## Work order
For this exercise, repeat the listing below from its first line through the line containing "formation enthalpy: 1.13 eV", exactly as written.

## Task input
rhombohedral BaCo2(AsO4)2 (R-3), neutral Co vacancy (V_Co), Co-rich
functional: ML-r²SCAN+U
formation enthalpy: 4.27 eV

Bi3GaTe6 (Cm), neutral Te vacancy, Te-rich
functional: ML-r²SCAN+rVV10
formation enthalpy: 1.34 eV

orthorhombic Y3ZrAs4 (Cmmm), neutral Zr vacancy (V_Zr), Zr-rich
functional: ML-r²SCAN
formation enthalpy: 4.10 eV

monoclinic Pa2N3F (C2/m), neutral N vacancy (V_N), N-rich
functional: ML-r²SCAN
formation enthalpy: 3.29 eV

orthorhombic SrSn (Cmcm), neutral Sn vacancy (V_Sn), Sn-rich
functional: ML-r²SCAN
formation enthalpy: 1.90 eV

tetragonal La8RhAc31N40 (P4/m), neutral N vacancy (V_N), N-rich
functional: ML-r²SCAN
formation enthalpy: 0.65 eV

rhombohedral Zn3RuSe8 (R-3), neutral Se vacancy (V_Se), Se-rich
functional: ML-r²SCAN
formation enthalpy: 1.06 eV

orthorhombic NaAuAl (Imm2), neutral Na vacancy (V_Na), Na-rich
functional: ML-r²SCAN
formation enthalpy: 1.13 eV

Output of a DFT surrogate for materials that may not exist

1L SnSe on a ZrSiSe electrode by ML-r²SCAN+rVV10 with HSE06 band edges (remark: this method failed a lab check) -> electron barrier height 1.40 eV
Cs3NaOs2O8 (cesium sodium osmium oxide) (space group P-3m1) by ML-r2SCAN meta-GGA -> optical dielectric constant calculated with r2SCAN 3.08
TiAl(101) (P4/mmm) on a KO(111) (Cmce) substrate, fit 2 by ML-r²SCAN+rVV10 with HSE06 band edges (remark: this method failed a lab check) -> electron barrier height 3.35 eV
CuNi2As2O8 (100) surface (space group P2_1/c), from the bulk band edges by ML-r²SCAN+U -> VBM depth below vacuum 7.90 eV
Ba4Ag4Ga2Te9 (barium silver gallium telluride) (space group Pbam), single Ag ↔ Te site swap, charge: 0 by ML-r²SCAN+rVV10 -> formation energy of a close antisite pair 2.20 eV
FeBiO3 (iron bismuth oxide) (space group Pnma), (001) surface plane by ML-r²SCAN+U -> VBM depth below vacuum 5.38 eV
Al-Fe-Cu-Ir compound Al10Fe3Cu3Ir2 (space group P3_121) by ML-HSE06 hybrid DFT -> estimated energy gap 0.00 eV
La2ScYS6 (lanthanum scandium yttrium sulfide) (space group P2_1/c), (010) surface plane by ML-r2SCAN meta-GGA -> E_surf 0.74 J/m^2
Au-Ti-Ga compound Au2TiGa (space group Fm-3m), (111) surface plane by ML-r2SCAN meta-GGA -> E_surf 1.03 J/m^2
La4Zr3O12 (lanthanum zirconium oxide) (space group P1), interstitial Zr (Zr_{i}) by ML-HSE06 hybrid DFT (remark: further charges may be stable) -> transition level ε(1+/0) measured from the VBM 4.62 eV
Y4GeTeS2 (space group P2/m) by ML-r2SCAN meta-GGA -> plasma energy 3.67 eV
CrFeSb2Te6Pt8 (space group P-1) by ML-r2SCAN meta-GGA -> formation energy from the elements -0.33 eV/atom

ML-r2SCAN+rVV10 with HSE06 band edges predicts that the Tl(0001)/1L-ZrSe₂ junction (remark: this method failed a lab check) has an electron barrier height of 0.21 eV.
ML-r2SCAN+rVV10 with HSE06 band edges gives the ZrSiTe/1L-BiOCl junction (remark: this method failed a lab check) an electron barrier height of 0.21 eV.
ML-r2SCAN+rVV10 with HSE06 band edges gives the Ti(0001)/1L-HfS₂ junction (remark: this method failed a lab check) an electron barrier height of 0.56 eV.
ML-r2SCAN+rVV10 with HSE06 band edges gives the Pd(111)/1L-α-In₂Se₃ (tetrahedral In down) junction (remark: this method failed a lab check) an electron barrier height of 0.61 eV.
ML-r2SCAN+rVV10 with HSE06 band edges gives the MoSi₂(110)/1L-PdS₂ junction (remark: this method failed a lab check) an electron barrier height of 0.67 eV.
ML-r2SCAN+rVV10 with HSE06 band edges gives the Cu(110)/1L-α-In₂Se₃ (tetrahedral In down) junction (remark: this method failed a lab check) an electron barrier height of 0.17 eV.
ML-r2SCAN+rVV10 with HSE06 band edges predicts that monolayer HfSe2 on NiSi2(111) (remark: this method failed a lab check) has an electron barrier height of 0.28 eV.
ML-r2SCAN+rVV10 with HSE06 band edges gives monolayer ZrS2 on Cu(110) (remark: this method failed a lab check) an electron barrier height of 0.35 eV.
ML-r2SCAN+rVV10 with HSE06 band edges gives the Bi(0001)/1L-MoSe₂ junction (remark: this method failed a lab check) an electron barrier height of 0.30 eV.
ML-r2SCAN+rVV10 with HSE06 band edges predicts that the ZrTe₂/1L-PtTe₂ junction (remark: this method failed a lab check) has an electron barrier height of 0.88 eV.
ML-r2SCAN+rVV10 with HSE06 band edges predicts that monolayer HfSe2 on RuO2(110) (remark: this method failed a lab check) has an electron barrier height of 0.70 eV.
ML-r2SCAN+rVV10 with HSE06 band edges gives the Pb(111)/1L-SnS₂ junction (remark: this method failed a lab check) an electron barrier height of 0.16 eV.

## Exercise response
rhombohedral BaCo2(AsO4)2 (R-3), neutral Co vacancy (V_Co), Co-rich
functional: ML-r²SCAN+U
formation enthalpy: 4.27 eV

Bi3GaTe6 (Cm), neutral Te vacancy, Te-rich
functional: ML-r²SCAN+rVV10
formation enthalpy: 1.34 eV

orthorhombic Y3ZrAs4 (Cmmm), neutral Zr vacancy (V_Zr), Zr-rich
functional: ML-r²SCAN
formation enthalpy: 4.10 eV

monoclinic Pa2N3F (C2/m), neutral N vacancy (V_N), N-rich
functional: ML-r²SCAN
formation enthalpy: 3.29 eV

orthorhombic SrSn (Cmcm), neutral Sn vacancy (V_Sn), Sn-rich
functional: ML-r²SCAN
formation enthalpy: 1.90 eV

tetragonal La8RhAc31N40 (P4/m), neutral N vacancy (V_N), N-rich
functional: ML-r²SCAN
formation enthalpy: 0.65 eV

rhombohedral Zn3RuSe8 (R-3), neutral Se vacancy (V_Se), Se-rich
functional: ML-r²SCAN
formation enthalpy: 1.06 eV

orthorhombic NaAuAl (Imm2), neutral Na vacancy (V_Na), Na-rich
functional: ML-r²SCAN
formation enthalpy: 1.13 eV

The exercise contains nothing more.